WORK ORDER: Could you set down exactly the lines of the data below, starting at the one that holds "ZnBe2Se3; I-4m2; -;" and ending at the one that holds "Cr2MnC; Pnma; -;", both included, and only those?

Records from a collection
□ □ □ □ □ □ □

PBEsol, for the best-conducting or the mean polarisation gives Mg2Ir6B (space group No. 225) (wavelength: 633, thickness: 10) (remark: above a zero of ε1 at 4.59 eV that is too damped to count) an energy of the first plasmon for the polarisation of highest conductivity or averaged over polarisations of 16.31 eV.
DFT (r2SCAN) predicts that the (10-13) surface of SrBe3O4 (space group P-62c) has a surface energy per unit area of 1.38 J m⁻².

Simulation summary

formula; space group; system; theory; remark; result
Sc2VN3; Immm; -; r²SCAN; -; "site magnetic moment (max.) 1.27 μ_B; magnetization 0.00 T; spin polarization ratio at the Fermi energy (absolute value) 0.00 %; energy of the lowest non-ferromagnetic order relative to the ferromagnetic state -107.7 meV per magnetic atom"
F₇Fe₃O; P2/m; -; r2SCAN+U; -; volume 12.7 Å^3/atom
CaO₆P₂Ti; P312; -; r2SCAN+U; -; "site magnetic moment (max.) 1.38 μ_B; magnetization 0.00 T; energy of the lowest non-ferromagnetic order relative to the ferromagnetic state -3 meV per magnetic atom"
GePtY; Pnma; reaction: uptake_N2; the RPA on a reaction (on r2SCAN's orbitals); -; RPA energy released on N₂ uptake 2.22 eV per molecule
Cr2InAs3; Pmm2; -; r2SCAN+rVV10; -; enthalpy of formation -0.32 eV per atom
ZnBe2Se3; I-4m2; -; r2SCAN+rVV10; -; net magnetic moment μ 0.00 μB per atom
CuIrO₄; P2₁/c; -; r²SCAN; -; net magnetic moment μ 0.00 μB per atom
CrFe₂P₃(001) surface; P2₁/c; -; r²SCAN; -; γ_surf 1.74 J/m²
Cr2MnC; Pnma; -; r²SCAN; the magnetic order is undecided; "site magnetic moment (max.) 2.56 μ_B; magnetization 0.25 T; spin polarization ratio at the Fermi energy (absolute value) 28 %; energy of the lowest non-ferromagnetic order relative to the ferromagnetic state 4 meV per magnetic atom"
AsMn₄Po₂; I4/mmm; -; r²SCAN; -; energy of the lowest non-ferromagnetic order relative to the ferromagnetic state -278 meV per magnetic atom
HfN₃Ta(101) surface; Pnma; -; r²SCAN; -; γ_surf 2.02 J/m²
Mg₃N₄Sc₂; P3̄m1; -; r²SCAN; -; "ρ_calc 3.38 g cm⁻³; crystal binding energy relative to isolated atoms 4.80 eV per atom"
C₃CrMo₃; Pca2₁; -; r²SCAN; -; "ρ_calc 8.35 g cm⁻³; energy relative to competing phases 91 meV/atom; crystal binding energy relative to isolated atoms 6.22 eV per atom; total density of states (TDOS) at EF 0.42 per eV per atom"
V₂Si₃C₃H₂S₄; P3m1; -; r²SCAN; the magnetic order is undecided; "site magnetic moment (max.) 0.74 μ_B; magnetization 0.00 T; spin polarization ratio at the Fermi energy (absolute value) 2 %; energy of the lowest non-ferromagnetic order relative to the ferromagnetic state -1 meV per magnetic atom"
CaFeO₄Ru; Pmmn; -; r2SCAN+U; -; net magnetic moment μ 0.00 μB per atom
YHf3N5; Cmcm; -; r²SCAN; -; net magnetic moment μ 0.00 μB per atom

□ □ □ □ □ □ □

RESULT FOR THIS EXERCISE:
ZnBe2Se3; I-4m2; -; r2SCAN+rVV10; -; net magnetic moment μ 0.00 μB per atom
CuIrO₄; P2₁/c; -; r²SCAN; -; net magnetic moment μ 0.00 μB per atom
CrFe₂P₃(001) surface; P2₁/c; -; r²SCAN; -; γ_surf 1.74 J/m²
Cr2MnC; Pnma; -; r²SCAN; the magnetic order is undecided; "site magnetic moment (max.) 2.56 μ_B; magnetization 0.25 T; spin polarization ratio at the Fermi energy (absolute value) 28 %; energy of the lowest non-ferromagnetic order relative to the ferromagnetic state 4 meV per magnetic atom"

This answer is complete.